* _REQUIRED WORK_
Whenever a line in the records below holds the string "vacuum", copy it out.

*** Opening RECORDS SHOWN ***

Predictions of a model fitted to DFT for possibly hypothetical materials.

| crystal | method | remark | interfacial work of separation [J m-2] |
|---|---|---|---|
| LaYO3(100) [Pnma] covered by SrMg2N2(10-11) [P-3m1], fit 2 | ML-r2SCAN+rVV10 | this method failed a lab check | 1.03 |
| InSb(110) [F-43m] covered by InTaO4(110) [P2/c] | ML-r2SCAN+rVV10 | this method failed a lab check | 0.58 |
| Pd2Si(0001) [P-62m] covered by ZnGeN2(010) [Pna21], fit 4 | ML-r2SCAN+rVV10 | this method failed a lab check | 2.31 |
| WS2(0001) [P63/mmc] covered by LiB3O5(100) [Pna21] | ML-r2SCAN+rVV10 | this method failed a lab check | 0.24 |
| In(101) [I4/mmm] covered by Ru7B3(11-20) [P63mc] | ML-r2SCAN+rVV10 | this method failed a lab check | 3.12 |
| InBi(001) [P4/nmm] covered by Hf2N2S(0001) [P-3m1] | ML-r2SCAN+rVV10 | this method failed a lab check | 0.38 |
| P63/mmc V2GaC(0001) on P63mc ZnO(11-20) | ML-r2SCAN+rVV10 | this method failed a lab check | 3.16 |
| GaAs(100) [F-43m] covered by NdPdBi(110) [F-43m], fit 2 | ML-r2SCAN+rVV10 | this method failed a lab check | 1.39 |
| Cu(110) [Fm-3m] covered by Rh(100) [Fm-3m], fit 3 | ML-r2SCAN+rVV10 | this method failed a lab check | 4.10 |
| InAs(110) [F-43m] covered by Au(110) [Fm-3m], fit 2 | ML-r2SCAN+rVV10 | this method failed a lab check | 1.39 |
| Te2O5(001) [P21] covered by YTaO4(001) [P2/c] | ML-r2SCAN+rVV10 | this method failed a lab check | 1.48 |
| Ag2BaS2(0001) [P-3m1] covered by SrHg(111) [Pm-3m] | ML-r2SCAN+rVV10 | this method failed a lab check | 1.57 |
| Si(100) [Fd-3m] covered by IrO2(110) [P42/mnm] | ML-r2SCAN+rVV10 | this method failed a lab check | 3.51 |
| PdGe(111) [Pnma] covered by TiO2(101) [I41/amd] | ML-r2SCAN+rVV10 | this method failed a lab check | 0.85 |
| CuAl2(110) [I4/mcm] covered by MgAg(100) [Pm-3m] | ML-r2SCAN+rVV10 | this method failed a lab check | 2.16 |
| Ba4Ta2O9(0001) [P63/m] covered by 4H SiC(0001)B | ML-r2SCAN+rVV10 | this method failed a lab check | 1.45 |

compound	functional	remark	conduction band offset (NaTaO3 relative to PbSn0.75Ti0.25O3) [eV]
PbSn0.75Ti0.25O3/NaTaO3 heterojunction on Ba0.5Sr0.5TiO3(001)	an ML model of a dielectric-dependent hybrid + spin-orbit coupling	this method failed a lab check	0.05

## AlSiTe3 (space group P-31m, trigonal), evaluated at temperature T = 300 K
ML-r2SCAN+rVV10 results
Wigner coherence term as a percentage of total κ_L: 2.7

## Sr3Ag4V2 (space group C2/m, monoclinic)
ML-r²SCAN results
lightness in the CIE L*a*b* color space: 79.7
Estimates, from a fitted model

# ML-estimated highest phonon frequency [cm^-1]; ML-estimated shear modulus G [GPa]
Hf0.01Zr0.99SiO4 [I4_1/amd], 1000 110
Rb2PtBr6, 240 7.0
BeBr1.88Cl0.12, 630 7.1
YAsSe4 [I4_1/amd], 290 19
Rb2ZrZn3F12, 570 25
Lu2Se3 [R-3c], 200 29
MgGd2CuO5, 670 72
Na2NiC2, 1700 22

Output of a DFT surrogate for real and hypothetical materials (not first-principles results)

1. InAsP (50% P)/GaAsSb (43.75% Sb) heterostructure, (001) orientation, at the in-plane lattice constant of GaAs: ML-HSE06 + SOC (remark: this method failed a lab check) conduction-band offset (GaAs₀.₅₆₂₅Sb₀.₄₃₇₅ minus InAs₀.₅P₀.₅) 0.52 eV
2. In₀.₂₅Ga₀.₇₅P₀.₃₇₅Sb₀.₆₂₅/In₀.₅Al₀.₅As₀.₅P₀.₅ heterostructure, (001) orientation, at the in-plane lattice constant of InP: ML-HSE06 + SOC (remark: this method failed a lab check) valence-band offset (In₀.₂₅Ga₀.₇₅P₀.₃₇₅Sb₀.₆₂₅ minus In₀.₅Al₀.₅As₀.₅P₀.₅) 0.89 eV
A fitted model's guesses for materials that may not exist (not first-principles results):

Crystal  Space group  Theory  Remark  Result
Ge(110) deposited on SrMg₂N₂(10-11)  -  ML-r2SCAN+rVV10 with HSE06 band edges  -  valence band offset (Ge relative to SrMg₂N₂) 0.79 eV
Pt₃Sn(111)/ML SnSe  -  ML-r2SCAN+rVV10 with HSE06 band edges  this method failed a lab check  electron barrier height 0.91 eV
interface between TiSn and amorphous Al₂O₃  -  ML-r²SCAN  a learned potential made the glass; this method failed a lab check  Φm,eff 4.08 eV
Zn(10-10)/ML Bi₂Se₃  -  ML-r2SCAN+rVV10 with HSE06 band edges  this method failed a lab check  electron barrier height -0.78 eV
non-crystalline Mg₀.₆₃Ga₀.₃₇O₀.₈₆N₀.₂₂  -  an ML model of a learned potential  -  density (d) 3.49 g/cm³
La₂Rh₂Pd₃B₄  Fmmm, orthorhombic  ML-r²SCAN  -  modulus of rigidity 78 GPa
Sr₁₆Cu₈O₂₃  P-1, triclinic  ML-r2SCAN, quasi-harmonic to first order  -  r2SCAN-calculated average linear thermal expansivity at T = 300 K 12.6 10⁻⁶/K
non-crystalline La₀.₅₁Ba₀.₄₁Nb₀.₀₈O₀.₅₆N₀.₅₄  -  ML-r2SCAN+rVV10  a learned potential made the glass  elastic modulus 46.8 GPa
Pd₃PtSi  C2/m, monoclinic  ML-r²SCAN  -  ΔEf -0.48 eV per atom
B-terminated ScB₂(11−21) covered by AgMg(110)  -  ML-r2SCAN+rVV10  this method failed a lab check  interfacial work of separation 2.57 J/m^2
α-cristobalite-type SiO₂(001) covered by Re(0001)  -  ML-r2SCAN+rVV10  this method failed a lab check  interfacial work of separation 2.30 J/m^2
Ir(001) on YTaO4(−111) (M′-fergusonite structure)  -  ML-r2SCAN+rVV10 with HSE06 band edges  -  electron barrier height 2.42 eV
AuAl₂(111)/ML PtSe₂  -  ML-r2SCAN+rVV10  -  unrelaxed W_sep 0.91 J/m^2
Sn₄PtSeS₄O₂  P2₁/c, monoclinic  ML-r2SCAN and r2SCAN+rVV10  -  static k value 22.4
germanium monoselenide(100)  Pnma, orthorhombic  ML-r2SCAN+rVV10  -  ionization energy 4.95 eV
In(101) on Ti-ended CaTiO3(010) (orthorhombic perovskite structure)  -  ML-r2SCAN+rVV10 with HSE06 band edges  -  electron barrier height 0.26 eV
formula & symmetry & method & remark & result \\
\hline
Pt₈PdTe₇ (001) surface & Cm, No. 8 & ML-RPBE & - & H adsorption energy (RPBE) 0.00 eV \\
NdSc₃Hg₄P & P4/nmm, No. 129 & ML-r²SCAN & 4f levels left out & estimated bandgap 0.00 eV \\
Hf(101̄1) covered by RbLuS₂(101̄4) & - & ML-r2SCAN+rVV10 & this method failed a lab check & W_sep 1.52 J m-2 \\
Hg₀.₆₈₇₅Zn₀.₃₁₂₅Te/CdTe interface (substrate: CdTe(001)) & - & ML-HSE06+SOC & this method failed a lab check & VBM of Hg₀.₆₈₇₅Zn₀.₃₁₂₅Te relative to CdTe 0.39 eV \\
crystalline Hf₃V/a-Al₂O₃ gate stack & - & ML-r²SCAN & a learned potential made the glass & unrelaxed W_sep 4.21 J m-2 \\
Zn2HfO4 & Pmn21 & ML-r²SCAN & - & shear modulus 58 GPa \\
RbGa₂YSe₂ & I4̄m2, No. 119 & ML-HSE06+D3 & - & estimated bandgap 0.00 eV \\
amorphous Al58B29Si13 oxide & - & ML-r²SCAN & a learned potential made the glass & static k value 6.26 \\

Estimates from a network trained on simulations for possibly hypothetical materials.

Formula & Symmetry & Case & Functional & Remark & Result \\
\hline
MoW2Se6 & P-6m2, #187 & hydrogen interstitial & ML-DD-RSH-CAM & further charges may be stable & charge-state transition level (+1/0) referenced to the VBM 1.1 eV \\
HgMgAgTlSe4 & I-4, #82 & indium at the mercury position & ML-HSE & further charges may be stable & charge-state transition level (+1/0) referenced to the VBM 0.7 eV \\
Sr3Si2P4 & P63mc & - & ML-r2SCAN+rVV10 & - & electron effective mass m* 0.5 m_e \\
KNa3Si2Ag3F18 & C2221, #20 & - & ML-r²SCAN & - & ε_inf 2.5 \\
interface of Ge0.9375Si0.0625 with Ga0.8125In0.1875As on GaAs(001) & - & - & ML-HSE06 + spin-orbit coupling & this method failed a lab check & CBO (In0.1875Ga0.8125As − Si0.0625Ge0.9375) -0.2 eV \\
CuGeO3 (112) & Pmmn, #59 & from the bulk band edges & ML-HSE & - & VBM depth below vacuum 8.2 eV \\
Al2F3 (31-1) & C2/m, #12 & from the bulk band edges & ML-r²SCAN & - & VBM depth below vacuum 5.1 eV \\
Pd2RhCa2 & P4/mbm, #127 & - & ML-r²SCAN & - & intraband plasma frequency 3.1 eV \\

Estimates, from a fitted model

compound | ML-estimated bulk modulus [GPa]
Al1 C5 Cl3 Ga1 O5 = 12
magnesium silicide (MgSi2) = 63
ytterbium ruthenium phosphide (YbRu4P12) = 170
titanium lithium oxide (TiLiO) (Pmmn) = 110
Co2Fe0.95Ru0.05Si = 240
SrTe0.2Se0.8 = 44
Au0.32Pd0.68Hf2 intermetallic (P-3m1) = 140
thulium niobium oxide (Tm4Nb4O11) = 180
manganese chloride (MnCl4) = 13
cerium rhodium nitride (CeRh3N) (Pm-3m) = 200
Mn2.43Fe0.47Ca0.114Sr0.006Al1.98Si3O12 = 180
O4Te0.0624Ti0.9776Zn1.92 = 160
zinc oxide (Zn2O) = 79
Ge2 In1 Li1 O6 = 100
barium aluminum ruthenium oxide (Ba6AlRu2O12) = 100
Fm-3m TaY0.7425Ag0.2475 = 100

*** Closing RECORDS SHOWN ***
*** Opening RECORDS SHOWN ***

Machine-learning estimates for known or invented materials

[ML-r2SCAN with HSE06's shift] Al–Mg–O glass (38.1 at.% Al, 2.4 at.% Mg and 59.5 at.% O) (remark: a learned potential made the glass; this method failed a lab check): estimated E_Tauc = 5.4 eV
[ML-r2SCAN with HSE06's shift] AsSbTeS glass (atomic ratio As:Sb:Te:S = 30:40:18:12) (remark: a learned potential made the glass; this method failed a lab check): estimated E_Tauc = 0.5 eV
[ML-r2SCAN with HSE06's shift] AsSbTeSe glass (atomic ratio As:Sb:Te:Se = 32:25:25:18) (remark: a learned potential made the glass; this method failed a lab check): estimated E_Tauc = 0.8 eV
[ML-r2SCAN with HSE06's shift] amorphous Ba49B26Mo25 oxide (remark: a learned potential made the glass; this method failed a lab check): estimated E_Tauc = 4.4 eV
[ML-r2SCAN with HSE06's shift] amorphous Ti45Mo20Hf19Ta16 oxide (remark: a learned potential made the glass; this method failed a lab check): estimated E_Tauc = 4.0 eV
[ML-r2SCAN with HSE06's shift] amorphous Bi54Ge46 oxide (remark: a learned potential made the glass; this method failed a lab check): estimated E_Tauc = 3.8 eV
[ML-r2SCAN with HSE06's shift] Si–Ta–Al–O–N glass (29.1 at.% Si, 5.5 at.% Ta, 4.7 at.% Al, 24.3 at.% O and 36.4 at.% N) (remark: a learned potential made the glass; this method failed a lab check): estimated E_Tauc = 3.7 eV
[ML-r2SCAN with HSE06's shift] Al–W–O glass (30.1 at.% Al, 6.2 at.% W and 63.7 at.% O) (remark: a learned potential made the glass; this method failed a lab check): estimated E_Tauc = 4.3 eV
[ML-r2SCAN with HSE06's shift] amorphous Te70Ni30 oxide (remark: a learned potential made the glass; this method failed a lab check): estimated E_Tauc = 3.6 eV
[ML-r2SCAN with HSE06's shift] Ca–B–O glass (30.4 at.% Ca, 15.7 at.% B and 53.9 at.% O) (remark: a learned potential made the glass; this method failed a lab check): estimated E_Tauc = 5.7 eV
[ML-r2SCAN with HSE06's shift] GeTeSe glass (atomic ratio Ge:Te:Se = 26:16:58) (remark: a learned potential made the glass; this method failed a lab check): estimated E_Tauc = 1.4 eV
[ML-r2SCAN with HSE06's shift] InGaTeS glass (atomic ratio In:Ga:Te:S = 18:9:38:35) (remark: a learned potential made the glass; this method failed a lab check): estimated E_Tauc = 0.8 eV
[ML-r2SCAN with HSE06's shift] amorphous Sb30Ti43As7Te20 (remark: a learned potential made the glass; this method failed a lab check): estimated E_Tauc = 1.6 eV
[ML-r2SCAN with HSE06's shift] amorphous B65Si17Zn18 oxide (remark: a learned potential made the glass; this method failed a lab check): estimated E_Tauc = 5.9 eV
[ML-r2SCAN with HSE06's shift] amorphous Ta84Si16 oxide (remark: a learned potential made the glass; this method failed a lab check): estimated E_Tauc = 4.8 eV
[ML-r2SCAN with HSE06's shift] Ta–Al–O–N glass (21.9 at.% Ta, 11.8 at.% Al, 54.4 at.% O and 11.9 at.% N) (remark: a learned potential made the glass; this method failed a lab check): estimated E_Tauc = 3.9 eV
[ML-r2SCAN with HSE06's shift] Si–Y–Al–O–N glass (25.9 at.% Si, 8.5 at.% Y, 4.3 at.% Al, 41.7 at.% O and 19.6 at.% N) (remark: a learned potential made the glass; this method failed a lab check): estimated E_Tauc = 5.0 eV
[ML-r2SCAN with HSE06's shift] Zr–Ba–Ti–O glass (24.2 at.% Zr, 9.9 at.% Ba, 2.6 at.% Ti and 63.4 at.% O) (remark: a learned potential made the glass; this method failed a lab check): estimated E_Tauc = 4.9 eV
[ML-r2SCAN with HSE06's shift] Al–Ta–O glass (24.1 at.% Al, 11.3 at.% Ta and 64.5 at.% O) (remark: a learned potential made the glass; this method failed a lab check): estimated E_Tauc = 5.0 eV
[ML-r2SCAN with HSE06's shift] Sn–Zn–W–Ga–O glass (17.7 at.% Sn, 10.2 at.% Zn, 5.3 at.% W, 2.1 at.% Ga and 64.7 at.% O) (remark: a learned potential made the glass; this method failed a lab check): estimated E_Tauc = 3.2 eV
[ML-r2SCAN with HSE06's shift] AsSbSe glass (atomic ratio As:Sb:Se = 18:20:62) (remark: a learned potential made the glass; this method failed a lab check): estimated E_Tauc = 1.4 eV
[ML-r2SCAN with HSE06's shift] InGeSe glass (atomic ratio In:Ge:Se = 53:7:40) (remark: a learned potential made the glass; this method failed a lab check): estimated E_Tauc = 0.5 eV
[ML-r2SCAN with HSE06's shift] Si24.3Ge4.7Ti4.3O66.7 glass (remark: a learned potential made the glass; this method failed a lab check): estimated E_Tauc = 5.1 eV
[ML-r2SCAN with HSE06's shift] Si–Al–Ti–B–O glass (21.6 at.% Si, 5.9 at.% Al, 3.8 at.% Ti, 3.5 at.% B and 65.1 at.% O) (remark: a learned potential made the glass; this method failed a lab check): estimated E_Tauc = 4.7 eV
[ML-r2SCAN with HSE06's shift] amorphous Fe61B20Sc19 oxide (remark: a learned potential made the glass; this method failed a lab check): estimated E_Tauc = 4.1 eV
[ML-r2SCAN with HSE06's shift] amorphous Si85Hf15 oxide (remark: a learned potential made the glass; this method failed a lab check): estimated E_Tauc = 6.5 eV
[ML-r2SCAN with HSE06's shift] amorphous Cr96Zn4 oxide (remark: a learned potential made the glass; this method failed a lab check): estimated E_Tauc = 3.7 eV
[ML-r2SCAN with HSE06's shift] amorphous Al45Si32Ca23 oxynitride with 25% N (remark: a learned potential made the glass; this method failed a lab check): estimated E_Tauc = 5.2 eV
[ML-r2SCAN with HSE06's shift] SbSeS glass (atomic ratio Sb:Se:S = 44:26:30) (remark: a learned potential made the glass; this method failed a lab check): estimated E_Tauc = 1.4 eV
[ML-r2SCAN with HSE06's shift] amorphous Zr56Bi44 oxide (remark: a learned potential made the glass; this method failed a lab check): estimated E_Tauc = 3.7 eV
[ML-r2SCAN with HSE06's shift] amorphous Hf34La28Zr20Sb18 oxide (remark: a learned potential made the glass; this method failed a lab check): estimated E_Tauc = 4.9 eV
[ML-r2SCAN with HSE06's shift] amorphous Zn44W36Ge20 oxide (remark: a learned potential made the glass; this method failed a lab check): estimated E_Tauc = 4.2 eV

*** Closing RECORDS SHOWN ***

* _WRITTEN REPLY_
CuGeO3 (112) & Pmmn, #59 & from the bulk band edges & ML-HSE & - & VBM depth below vacuum 8.2 eV \\
Al2F3 (31-1) & C2/m, #12 & from the bulk band edges & ML-r²SCAN & - & VBM depth below vacuum 5.1 eV \\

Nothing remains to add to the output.